**WHAT THE TASK ASKS**
Within the records below, reproduce without change the lines from the line that has "When an O atom (bonded to 2 In and 1 Zn;" through the line that has "When an O atom (bonded to 4", and only those.
*** Opening INFORMATION PROVIDED ***
Calculated properties

We ran DFT-r2SCAN on an O atom (bonded to 1 In and 2 Zn; 3.02 Å from the defect) at an O vacancy holding one H (charge +1; as H on metal; the missing O was bonded to 1 In, 1 Ga and 2 Zn; nearest metals Zn at 1.8 Å, Zn at 2.1 Å, In at 2.5 Å, Ga at 2.9 Å and Zn at 3.4 Å) in In-Ga-Zn oxide (amorphous, 4:2:3 metal atomic ratio) (remark: not checked against measurements; a learned potential made the glass; without the cell's charged background, about 0.2 eV higher per unit of positive charge; with the core hole its sign may differ) and found that its initial-state O 1s binding-energy shift (relative to its element's mean in the defect-free film) is 0.12 eV and its initial-state O 1s binding-energy shift (relative to the same atom without the defect) is 0.03 eV.
When an O atom (bonded to 2 In and 1 Ga; 2.74 Å from the defect) at interstitial H (charge -1; as H on metal; nearest metals Ga at 1.6 Å, Ga at 2.5 Å, Ga at 2.5 Å, In at 2.9 Å and Ga at 3.2 Å) in amorphous indium-gallium oxide (1:1 In:Ga) is calculated with DFT-r2SCAN (remark: not checked against measurements; a learned potential made the glass; usually not the lowest form at this charge; without the cell's charged background, about 0.2 eV higher per unit of positive charge; with the core hole its sign may differ), the initial-state O 1s binding-energy shift (relative to its element's mean in the defect-free film) is -0.18 eV and the initial-state O 1s binding-energy shift (relative to the same atom without the defect) is 0.19 eV.
We ran DFT-r2SCAN on an O atom (bonded to 3 In; to 4 In without the defect; 3.38 Å from the defect) at an O vacancy holding one H (charge -1; as H on metal; the missing O was bonded to 2 In and 2 Ga; nearest metals In at 2.0 Å, In at 2.3 Å, Ga at 2.3 Å, Ga at 2.3 Å and In at 2.9 Å) in In-Ga-Zn oxide (amorphous, 3:2:1 metal atomic ratio) (remark: not checked against measurements; a learned potential made the glass; it may ionize in a larger cell; metals trap two of the electrons, and in HSE06 such forms are almost never as stable as charge +1; without the cell's charged background, about 0.2 eV higher per unit of positive charge; with the core hole its sign may differ) and found that its initial-state O 1s binding-energy shift (relative to its element's mean in the defect-free film) is -0.32 eV and its initial-state O 1s binding-energy shift (relative to the same atom without the defect) is -0.18 eV.
We ran DFT-r2SCAN on an O atom (bonded to 1 In, 1 Ga and 2 Zn; 2.77 Å from the defect) at an O vacancy holding one H (charge +1; as H on metal; the missing O was bonded to 1 In, 1 Ga and 2 Zn; nearest metals Ga at 1.9 Å, Zn at 2.3 Å, Zn at 2.4 Å, In at 2.5 Å and Zn at 3.2 Å) in amorphous InGaZnO4 (remark: not checked against measurements; a learned potential made the glass; without the cell's charged background, about 0.2 eV higher per unit of positive charge; with the core hole its sign may differ) and found that its initial-state O 1s binding-energy shift (relative to its element's mean in the defect-free film) is 0.65 eV and its initial-state O 1s binding-energy shift (relative to the same atom without the defect) is -0.01 eV.
We ran DFT-r2SCAN on an O atom (bonded to 3 In and 1 Zn; to 2 In and 1 Zn without the defect; 2.98 Å from the defect) at interstitial H (charge +1; as a hydroxyl; nearest metals In at 2.6 Å, In at 2.6 Å, In at 2.7 Å, In at 2.8 Å and In at 2.8 Å) in amorphous In-Zn oxide (In:Zn = 1:1) (remark: not checked against measurements; a learned potential made the glass; includes a lasting rearrangement of the glass; without the cell's charged background, about 0.2 eV higher per unit of positive charge; with the core hole its sign may differ) and found that its initial-state O 1s binding-energy shift (relative to its element's mean in the defect-free film) is 0.29 eV and its initial-state O 1s binding-energy shift (relative to the same atom without the defect) is -0.02 eV.
When an O atom (bonded to 2 In and 1 Zn; 3.04 Å from the defect) at an O vacancy (charge +2; the missing O was bonded to 3 In and 2 Zn; nearest metals In at 2.5 Å, In at 2.5 Å, Zn at 2.5 Å, In at 2.6 Å and Zn at 2.7 Å) in amorphous indium-zinc oxide (1:5 In:Zn) is calculated with DFT-r2SCAN (remark: not checked against measurements; a learned potential made the glass; without the cell's charged background, about 0.2 eV higher per unit of positive charge; with the core hole its sign may differ), the initial-state O 1s binding-energy shift (relative to its element's mean in the defect-free film) is -0.19 eV and the initial-state O 1s binding-energy shift (relative to the same atom without the defect) is 0.37 eV.
When an O atom (bonded to 4 Zn; 3.89 Å from the defect) at interstitial H (charge -1; as H on metal; nearest metals Ga at 1.6 Å, Zn at 2.0 Å, Zn at 2.8 Å, Zn at 2.9 Å and Zn at 3.1 Å) in amorphous gallium-zinc oxide (1:5 Ga:Zn) is calculated with DFT-r2SCAN (remark: not checked against measurements; a learned potential made the glass; usually not the lowest form at this charge; includes a lasting rearrangement of the glass; without the cell's charged background, about 0.2 eV higher per unit of positive charge; with the core hole its sign may differ), the initial-state O 1s binding-energy shift (relative to its element's mean in the defect-free film) is -0.56 eV and the initial-state O 1s binding-energy shift (relative to the same atom without the defect) is -0.26 eV.
When an O atom (bonded to 1 Ga and 3 Zn; 3.49 Å from the defect) at interstitial H (charge -1; as H on metal; nearest metals Zn at 1.7 Å, In at 2.0 Å, Ga at 2.9 Å, Zn at 2.9 Å and Zn at 3.2 Å) in In-Ga-Zn oxide (amorphous, 3:1:2 metal atomic ratio) is calculated with DFT-r2SCAN (remark: not checked against measurements; a learned potential made the glass; usually not the lowest form at this charge; without the cell's charged background, about 0.2 eV higher per unit of positive charge; with the core hole its sign may differ), the initial-state O 1s binding-energy shift (relative to its element's mean in the defect-free film) is -0.24 eV and the initial-state O 1s binding-energy shift (relative to the same atom without the defect) is -0.02 eV.
We ran DFT-r2SCAN on an O atom (bonded to 3 Ga; 2.48 Å from the defect) at an O vacancy holding two H (charge +2; as one H on metal and a hydroxyl; the missing O was bonded to 3 Ga; nearest metals Ga at 1.8 Å, Ga at 1.8 Å, Ga at 2.6 Å, Ga at 3.1 Å and Ga at 3.5 Å) in amorphous Ga2O3 (remark: not checked against measurements; a learned potential made the glass; without the cell's charged background, about 0.2 eV higher per unit of positive charge; with the core hole its sign may differ) and found that its initial-state O 1s binding-energy shift (relative to its element's mean in the defect-free film) is 0.27 eV and its initial-state O 1s binding-energy shift (relative to the same atom without the defect) is 0.39 eV.
We ran DFT-r2SCAN on an O atom (bonded to 1 In, 1 Ga and 2 Zn; 2.85 Å from the defect) (the higher in shift of 2 such) at an O vacancy (charge 0; the missing O was bonded to 1 Ga and 2 Zn; nearest metals Ga at 1.5 Å, Zn at 1.7 Å, Zn at 1.7 Å, Zn at 3.4 Å and Zn at 3.4 Å) in In-Ga-Zn oxide (amorphous, 1:1:4 metal atomic ratio) (remark: not checked against measurements; a learned potential made the glass; with the core hole its sign may differ) and found that its initial-state O 1s binding-energy shift (relative to its element's mean in the defect-free film) is 0.74 eV and its initial-state O 1s binding-energy shift (relative to the same atom without the defect) is -0.01 eV.
When an O atom (bonded to 3 In and 1 Zn; 2.68 Å from the defect) at an O vacancy holding two H (charge +2; as one H on metal and a hydroxyl; the missing O was bonded to 1 In and 3 Zn; nearest metals Zn at 1.8 Å, In at 2.0 Å, Zn at 2.4 Å, Zn at 2.4 Å and In at 3.6 Å) in In-Ga-Zn oxide (amorphous, 5:1:6 metal atomic ratio) is calculated with DFT-r2SCAN (remark: not checked against measurements; a learned potential made the glass; includes a lasting rearrangement of the glass; without the cell's charged background, about 0.2 eV higher per unit of positive charge; with the core hole its sign may differ), the initial-state O 1s binding-energy shift (relative to its element's mean in the defect-free film) is 0.03 eV and the initial-state O 1s binding-energy shift (relative to the same atom without the defect) is 0.03 eV.
When an O atom (neighbours In at 2.12 Å (which has 5 O), In at 2.15 Å (5 O), In at 2.24 Å (4 O), In at 2.43 Å (5 O); 2.59 Å from the defect) at interstitial H (charge -1; as H on metal; nearest metals In at 1.9 Å, In at 1.9 Å, In at 2.6 Å, In at 2.6 Å and In at 3.8 Å) in amorphous In2O3 is calculated with DFT-r2SCAN (remark: not checked against measurements; a learned potential made the glass; usually not the lowest form at this charge; without the cell's charged background, about 0.2 eV higher per unit of positive charge; with the core hole its sign may differ), the initial-state O 1s binding-energy shift (relative to its element's mean in the defect-free film) is 0.09 eV and the initial-state O 1s binding-energy shift (relative to the same atom without the defect) is -0.36 eV.
When an O atom (bonded to 3 In and 1 Ga; 2.72 Å from the defect) at interstitial H (charge -1; as H on metal; nearest metals In at 1.8 Å, In at 2.2 Å, Ga at 2.9 Å, In at 3.0 Å and Zn at 3.7 Å) in amorphous In-Ga-Zn oxide (In:Ga:Zn = 3:1:1) is calculated with DFT-r2SCAN (remark: not checked against measurements; a learned potential made the glass; usually not the lowest form at this charge; includes a lasting rearrangement of the glass; without the cell's charged background, about 0.2 eV higher per unit of positive charge; with the core hole its sign may differ), the initial-state O 1s binding-energy shift (relative to its element's mean in the defect-free film) is 0.14 eV and the initial-state O 1s binding-energy shift (relative to the same atom without the defect) is -0.17 eV.
We ran DFT-r2SCAN on an O atom (of a hydroxyl; neighbours Zn at 1.94 Å (which has 4 O), Zn at 2.03 Å (5 O), Zn at 2.07 Å (4 O); H at 1.020 Å; 1.02 Å from the defect) at interstitial H (charge +1; as a hydroxyl; nearest metals Zn at 2.2 Å, Zn at 2.4 Å, Zn at 2.4 Å, Ga at 2.6 Å and Zn at 2.8 Å) in In-Ga-Zn oxide (amorphous, 1:3:6 metal atomic ratio) (remark: not checked against measurements; a learned potential made the glass; includes a lasting rearrangement of the glass; without the cell's charged background, about 0.2 eV higher per unit of positive charge; with the core hole its sign may differ) and found that its initial-state O 1s binding-energy shift (relative to its element's mean in the defect-free film) is 0.74 eV and its initial-state O 1s binding-energy shift (relative to the same atom without the defect) is 1.60 eV.
When an O atom (bonded to 3 In; 3.98 Å from the defect) at interstitial H (charge +1; as a hydroxyl; nearest metals In at 2.6 Å, In at 2.6 Å, In at 2.7 Å, In at 3.2 Å and In at 3.5 Å) in In-Ga-Zn oxide (amorphous, 4:1:1 metal atomic ratio) is calculated with DFT-r2SCAN (remark: not checked against measurements; a learned potential made the glass; the structure isn't a minimum in HSE06; without the cell's charged background, about 0.2 eV higher per unit of positive charge; with the core hole its sign may differ), the initial-state O 1s binding-energy shift (relative to its element's mean in the defect-free film) is -0.18 eV and the initial-state O 1s binding-energy shift (relative to the same atom without the defect) is 0.17 eV.
We ran DFT-r2SCAN on an O atom (bonded to 2 In and 2 Zn; 3.10 Å from the defect) at interstitial H (charge -1; as a hydroxyl; nearest metals Zn at 2.1 Å, In at 2.5 Å, In at 2.5 Å, In at 2.6 Å and In at 3.2 Å) in amorphous In-Zn oxide (In:Zn = 5:1) (remark: not checked against measurements; a learned potential made the glass; it may ionize in a larger cell; metals trap two of the electrons, and in HSE06 such forms are almost never as stable as charge +1; without the cell's charged background, about 0.2 eV higher per unit of positive charge; with the core hole its sign may differ) and found that its initial-state O 1s binding-energy shift (relative to its element's mean in the defect-free film) is -0.11 eV and its initial-state O 1s binding-energy shift (relative to the same atom without the defect) is 0.01 eV.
*** Closing INFORMATION PROVIDED ***
**RESPONSE TO THIS EXERCISE**
When an O atom (bonded to 2 In and 1 Zn; 3.04 Å from the defect) at an O vacancy (charge +2; the missing O was bonded to 3 In and 2 Zn; nearest metals In at 2.5 Å, In at 2.5 Å, Zn at 2.5 Å, In at 2.6 Å and Zn at 2.7 Å) in amorphous indium-zinc oxide (1:5 In:Zn) is calculated with DFT-r2SCAN (remark: not checked against measurements; a learned potential made the glass; without the cell's charged background, about 0.2 eV higher per unit of positive charge; with the core hole its sign may differ), the initial-state O 1s binding-energy shift (relative to its element's mean in the defect-free film) is -0.19 eV and the initial-state O 1s binding-energy shift (relative to the same atom without the defect) is 0.37 eV.
When an O atom (bonded to 4 Zn; 3.89 Å from the defect) at interstitial H (charge -1; as H on metal; nearest metals Ga at 1.6 Å, Zn at 2.0 Å, Zn at 2.8 Å, Zn at 2.9 Å and Zn at 3.1 Å) in amorphous gallium-zinc oxide (1:5 Ga:Zn) is calculated with DFT-r2SCAN (remark: not checked against measurements; a learned potential made the glass; usually not the lowest form at this charge; includes a lasting rearrangement of the glass; without the cell's charged background, about 0.2 eV higher per unit of positive charge; with the core hole its sign may differ), the initial-state O 1s binding-energy shift (relative to its element's mean in the defect-free film) is -0.56 eV and the initial-state O 1s binding-energy shift (relative to the same atom without the defect) is -0.26 eV.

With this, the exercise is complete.